### [What you are asked to do]
Filter the data below for the string "enthalpies" and copy each matching line.
Data listing START
First-principles data

[r2SCAN-D4//PBE0-D3(BJ)] gas-phase reaction Zr(iBu)(NMe2)3 → ZrH(NMe2)3 + Me2C=CH2 (remark: not checked against measurements): enthalpy change of the reaction at 298 K = 99.9 kJ/mol
[harmonic transition-state theory on r2SCAN+rVV10//rev-vdW-DF2] the reaction H2* + Cl* → HCl* + H* on Si-terminated PtSi(011) (axes b < a < c) (remark: the same calculation in rev-vdW-DF2 missed its lab check on barriers): log10 of the forward reaction rate per site in s⁻¹ at unit coverages and 200 °C = -1.2, log10 of the forward reaction rate per site in s⁻¹ at unit coverages and 300 °C = 0.6, log10 of the forward reaction rate per site in s⁻¹ at unit coverages and 400 °C = 1.9, log10 of the reverse rate constant in s⁻¹ at 300 °C, per site at unit coverages = 8.7
[r2SCAN+rVV10] boron-doped amorphous silica (4 B per 15 Si, Si30B8O72 supercell), one Ar atom, bottleneck of one simulation box, ring composition Si7B3O10, nearest atom of the unperturbed glass 2.34 Å from the center, minimum guest–host separation r(Ar···B) = 2.71 Å (remark: the glass is a bond-switching model): diffusion jump length λ = 5.0 Å, net displacement of the most displaced host atom in the barrier-crossing event = 0.2 Å, Em of that single hop from its higher-energy site (coarser settings) = 0.50 eV, hopping barrier for that one jump from its deeper minimum, using coarser settings = 0.68 eV
[PBEsol] CoSi2, densely packed step exposing a triangular microfacet (step B) on the (111) facet, fluorite structure, unreconstructed, terrace ending in a whole Si-Co-Si layer, one layer high, from the vicinal (110) surface with terraces 4.3 Å wide, second lowest-energy edge termination in PBEsol at midway chemical potentials, whose least coordinated atom is Si with 3 neighbours, with 1 more Si atom per period than the crystal and its terraces would have, for the Co atom with 7 neighbours within 2.76 Å: outward relaxation perpendicular to the vicinal surface relative to the bulk-terminated position = 0.10 Å, average bond length change relative to bulk = 1.7 %, occupied d-band center relative to the Fermi level = -2.19 eV
[r2SCAN+rVV10] ZrO2 in the polar orthorhombic Pca2_1 structure with La replacing 12.5% and Si replacing 6.25% of the cations, charge-balanced by vacancies on 3.12% of the O sites, unstressed, disorder represented by a single Zr26La4Si2O62 quasirandom cell (remark: not checked against measurements; the polar phase is strongly distorted): calculated electronic band gap (counting any defect levels) = 4.13 eV
[PBEsol ΔSCF on r2SCAN geometries] O-enriched TiN(001)/monoclinic HfO2(010)/TiN(001) heterostructure (O excess of 7.5 nm⁻²), O atom (bonded to 2 Ti at 1.87 to 1.98 Å and 1 Hf at 2.03 Å; 1.6 Å into the monoclinic HfO2(010) from the electrode's outer plane) in a stack (remark: atoms' shifts narrowly missed their lab check; one small model of the interface; the shift's zero is unsure by a few tenths of an eV): core-level shift (CLS) of O 1s from its mean binding energy in (010)-oriented monoclinic HfO2 between 3 and 5.5 Å from the metal = -0.75 eV, initial-state term of the O 1s XPS chemical shift, measured from the mean peak position in monoclinic HfO2(010) at a distance of 3 to 5.5 Å from the metal = -0.08 eV, O 1s final-state shift in BE vs. the average 3–5.5 Å from the metal in m-HfO2(010) = -0.67 eV
[r2SCAN on r2SCAN+rVV10 geometries] pristine ruthenium (0001) substrate, C atom (bonded to 3 H and C; one of 3 alike) of intact adsorbed tBuCOOH, surface concentration Γ = 0.99 nm⁻²: ground-state Bader charge of C = -0.03 e, highest minus lowest initial-state C 1s core-level shift (CLS) among like atoms = 0.22 eV
[a collision-limit estimate on ωB97M-V//PBE0-D3(BJ)] gas-phase reaction Al(nPr)3 → Al(nPr)2 + nPr (remark: not checked against measurements): common logarithm of an upper bound on the high-pressure-limit rate constant in s⁻¹ at 200 °C = -16.3, common logarithm of an upper bound on the high-pressure-limit rate constant in s⁻¹ at 300 °C = -9.7, common logarithm of an upper bound on the high-pressure-limit rate constant in s⁻¹ at 400 °C = -5.1
[r2SCAN+rVV10 on rescaled rev-vdW-DF2 geometries] subsurface interstitial N under the Rh(100) surface, 1.7 N atoms/nm², most stable site 2.15 to 4.3 Å deep (remark: the same calculation in rev-vdW-DF2 missed its lab check on pure metals): incorporation energy of N with μ_N = E(NH3) − 3/2 E(H2) (gas-phase molecules, negative when exothermic) = 2.59 eV, energy relative to adsorbed N = 2.27 eV
[r2SCAN] polar orthorhombic (Pca21) ZrO2 with Sn on 6.25% of the cation sites and uncompensated vacancies on 1.56% of the O sites, stress-free, one quasi-random Zr30Sn2O63 cell (remark: not checked against measurements): mean static dielectric constant at fixed strain = 26.5, mean high-frequency relative permittivity = 5.11, static dielectric constant along the long a axis at fixed strain = 22.0, κ along b (static, fixed strain) = 27.9, clamped static relative permittivity along the polar axis c = 29.5
[LAK on r2SCAN geometries] amorphous In-Ga-Zn-O (In:Ga:Zn = 1:3:6), O atom (bonded to 1 Ga and 2 Zn at 1.79 to 1.97 Å) (the lower in coupling of 2 such), sample 2, generated by quenching, no defect introduced (remark: such values missed their lab check; a learned potential made the glass): oxygen-17 quadrupolar coupling C_Q = -4.83 MHz
[r2SCAN] an O vacancy near the interface of amorphous Al2O3 on amorphous InGaZn4O7, 4.1 Å into the amorphous Al2O3 from interface 1, at a site bonded to 3 Al (remark: one site in one model; one charge is only metastable; not converged with the cell's size; the same calculation in HSE06 missed its lab check): ε(+1/0) − E_VBM, a-InGaZn4O7 = 2.13 eV
[B2GP-PLYP-D3(BJ)//ωB97X-D3(BJ)] gaseous Li(OH), name: hydroxolithium (remark: not checked against measurements; more diffuse functions might bind the anion more): adiabatic electron affinity (AEA) = 0.22 eV, VDE (anion) = 0.21 eV
[PBE0-D3(BJ)//ωB97X-D3(BJ)] gaseous Rh(O2CH)2⁺, singlet, cation of: bis(formato)rhodium (remark: a ground state's spin is unsure): S–T gap E_triplet − E_singlet (without ZPVE) = -0.14 eV
[r2SCAN with HSE06 band edges] ZnInGaO4 (space group R3m), hafnium on the indium site (Hf_{In}), using elemental reference phases for the atomic chemical potentials (remark: not checked against measurements): formation energy with the Fermi level at midgap = -6.05 eV, favoured charge state with the Fermi energy at the middle of the band gap = 1 e
[PBE0-D3(BJ)//ωB97X-D3(BJ)] the gas-phase dissociation RuOCl4 → RuOCl3 + Cl (remark: not checked against measurements): 0 K bond dissociation energy = 1.51 eV
[r2SCAN] hexagonal La2O3 (space group P-3m1), oxygen self-interstitial paired with silicon on the lanthanum site (O_{i}–Si_{La}), most stable geometry for each charge state (remark: not checked against measurements): relaxation volume in charge state +2 with the Fermi level at the valence band maximum = 8.2 Å³, relaxation volume at charge +2, Fermi level at the bottom of the conduction band = 8.8 Å³
[ωB97M-V/SMD//B3LYP-D4] the aqueous cleavage of the Si-C bond of Si(OSiH3)3-CH3 (a cluster model of a low-k organosilicate) by OH⁻, 3 further explicit waters, etchant at 1 mol/L, associative path (remark: this method missed its lab check; B3LYP-D4 and ωB97M-V disagree, so the saddle may be misplaced): ΔE‡_elec(gas) contribution to ΔG‡ (25 °C) = -21.2 kJ/mol, solvation contribution to the Gibbs free energy of activation (implicit solvent, 25 °C) = 83.0 kJ/mol, contribution of the zero-point energy change to the free energy of activation at 25 °C = 9.6 kJ/mol, thermal enthalpy contribution to the Gibbs free energy of activation at 25 °C = -4.0 kJ/mol, contribution of the entropy of activation to ΔG‡ at 25 °C (−TΔS‡) = 66.4 kJ/mol
[rev-vdW-DF2 on r2SCAN+rVV10 geometries] Sr adatom on free-standing graphene with a divacancy having 4 edge C atoms substituted by O (remark: not checked against measurements; the highest hop lies on one face, not in the crossing): barrier to cross the sheet from its landing position = 1.49 eV
[PBEsol] S substituting for Co at the coincidence interface of B20 CoSi(001) with Ta-terminated WC-type TaN(0001), one solute atom per 1.54 nm², matched at 8:21 surface cells, rotated by 0°, TaN strained by -0.5% and -1.5% (remark: the same calculation in r2SCAN missed its lab check; an idealized interface, with no sites tried inside the TaN; the interface was relaxed in a higher electronic state; a lower, rearranged form on a fracture surface isn't counted; the conductor would break within itself first): free-surface minus interface segregation energy per solute atom (Rice-Wang, negative = embrittling), with the solute on the CoSi fracture surface = -1.85 eV
[r2SCAN + T-matrix and Boltzmann transport] diamond (C), iron interstitial (Fe_{i}), charge state +1, 1 unpaired electron, free-carrier scattering neglected (remark: this method missed its lab check on dopants that give free carriers; leaves out scattering by the defect's spin or reorientation): critical defect concentration for a 10% drop in κL at 300 K = 8.6e+17 per cm³, critical defect concentration for a 50% drop in κL at 300 K = 1.1e+19 per cm³
[rev-vdW-DF2] sublimation Al2(dmae)2Cl4(s) → Al2(dmae)2Cl4(g), molecular solid in P21/c, primitive cell of 2 formula units, assumed to pack like the corresponding gallium compound (remark: this method missed its lab check on differences between like compounds): zero-point energy change on sublimation = -2.1 kJ/mol
[scalar-relativistic MP2] isolated neutral Fe–Br diatomic system, lowest-lying state found, measured from the free-atom dissociation limit (remark: not checked against measurements): two-body interaction energy at 0.4 Å separation = 2845.0 eV, two-body interaction energy at 0.45 Å separation = 2003.1 eV, two-body interaction energy at 0.5 Å separation = 1460.4 eV, two-body interaction energy at 0.6 Å separation = 825.9 eV, two-body interaction energy at 0.7 Å separation = 485.0 eV, two-body interaction energy at 0.8 Å separation = 289.3 eV
[r2SCAN+rVV10] bare Mo(110), reaction WCl4* → WCl3* + Cl* (further dissociation; following WCl5 → WCl4* + Cl*; the grafted W is bonded to four Mo of the surface), 1.12 nm² cell: QTAIM (Bader) charge of the reacting W atom at the transition state = 0.73 e, QTAIM (Bader) charge of the reacting Cl atom at the transition state = -0.64 e
[PBE0-D3(BJ)//ωB97X-D3(BJ)] the reactant complex of the gas-phase oxidative addition Pt(CH3)2 + N2H4 → Pt(CH3)2(NH2)2, singlet (remark: not checked against measurements): enthalpy minus the summed enthalpies of the isolated reactants, all at 298 K = -99.2 kJ/mol
[RPBE//r2SCAN+rVV10] 4H-SiC(0001), with one H on each top Si atom, after replacing 1.0 H per nm² by F, reaction H(surface) + 1/2 F2(g) → F(surface) + 1/2 H2(g), 0.98 nm^2 surface supercell (remark: r2SCAN+rVV10 missed its lab check on metals; on the hexagonally stacked one of this polytype's two terraces): mean reaction energy between zero coverage and this coverage = -3.82 eV
[rev-vdW-DF2//r2SCAN+rVV10] clean TiN (100) facet, bis(cyclopentadienyl)ruthenium adsorbed on a full inhibitor layer of acetic acid (bound by AcOH → C2H3O2* + ½ H2; 5.6 per nm²), simulation cell cross-section 1.78 nm² (remark: not checked against measurements): adsorption energy for molecular (undissociated) adsorption, negative if favourable = -0.41 eV
[transition-state theory on r2SCAN+rVV10] non-crystalline AlF3, ligand transfer F* + HCl → Cl* + HF, which hands Cl to a top Al atom (originally bonded to 5 F), 1.39 nm^2 surface supercell (remark: this method missed its lab check on barriers; a higher saddle may lie on the way; one site of one small amorphous model; the barrier may be largely the molecule's release from another site; the products lie above the transition state): log10(rate/s⁻¹) per free site, from the gas at 1 Torr and 150 °C = 1.1, log10(rate/s⁻¹) per free site, from the gas at 1 Torr and 250 °C = 1.4, log10(rate/s⁻¹) per free site, from the gas at 1 Torr and 350 °C = 1.6, log10 of the rate constant (s⁻¹) from the adsorbed state at 150 °C = 2.1, log10 of the rate constant (s⁻¹) from the adsorbed state at 250 °C = 4.2, log10 of the rate constant (s⁻¹) from the adsorbed state at 350 °C = 5.6
[ωB97M-V//ωB97X-D3(BJ)] the reactant complex of the gas-phase protolysis IrCl(CO)3 + HCOOH → Ir(HCOO)(CO)3 + HCl, singlet (remark: not checked against measurements): enthalpy minus the summed enthalpies of the isolated reactants, all at 298 K = -33.5 kJ/mol
[RPBE + dilute-defect thermodynamics] ZrSi (space group Cmcm), Zr vacancy (remark: not checked against measurements): low-temperature effective formation energy at exact stoichiometry = 2.09 eV
[HSE06] O vacancy holding two H in amorphous In-Zn oxide (In:Zn = 1:5), average over sites, Fermi energy at the conduction band bottom, with respect to ½O2 and ½H2 (remark: a learned potential made the glass; not checked against measurements): energy required to form the defect in charge state +2 = 2.22 eV, energy required to form the defect in charge state 0 = 3.30 eV
[rev-vdW-DF2] the reaction MoO(NH2)Cl3* → MoO(HCl)(NH)Cl2* on Mo/N-terminated β-Mo2N(001) (remark: this method puts whole depositions too far uphill): reaction energy at infinite separation of the adsorbed species = 1.39 eV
Data listing END
### [Solution for this exercise]
[PBE0-D3(BJ)//ωB97X-D3(BJ)] the reactant complex of the gas-phase oxidative addition Pt(CH3)2 + N2H4 → Pt(CH3)2(NH2)2, singlet (remark: not checked against measurements): enthalpy minus the summed enthalpies of the isolated reactants, all at 298 K = -99.2 kJ/mol
[ωB97M-V//ωB97X-D3(BJ)] the reactant complex of the gas-phase protolysis IrCl(CO)3 + HCOOH → Ir(HCOO)(CO)3 + HCl, singlet (remark: not checked against measurements): enthalpy minus the summed enthalpies of the isolated reactants, all at 298 K = -33.5 kJ/mol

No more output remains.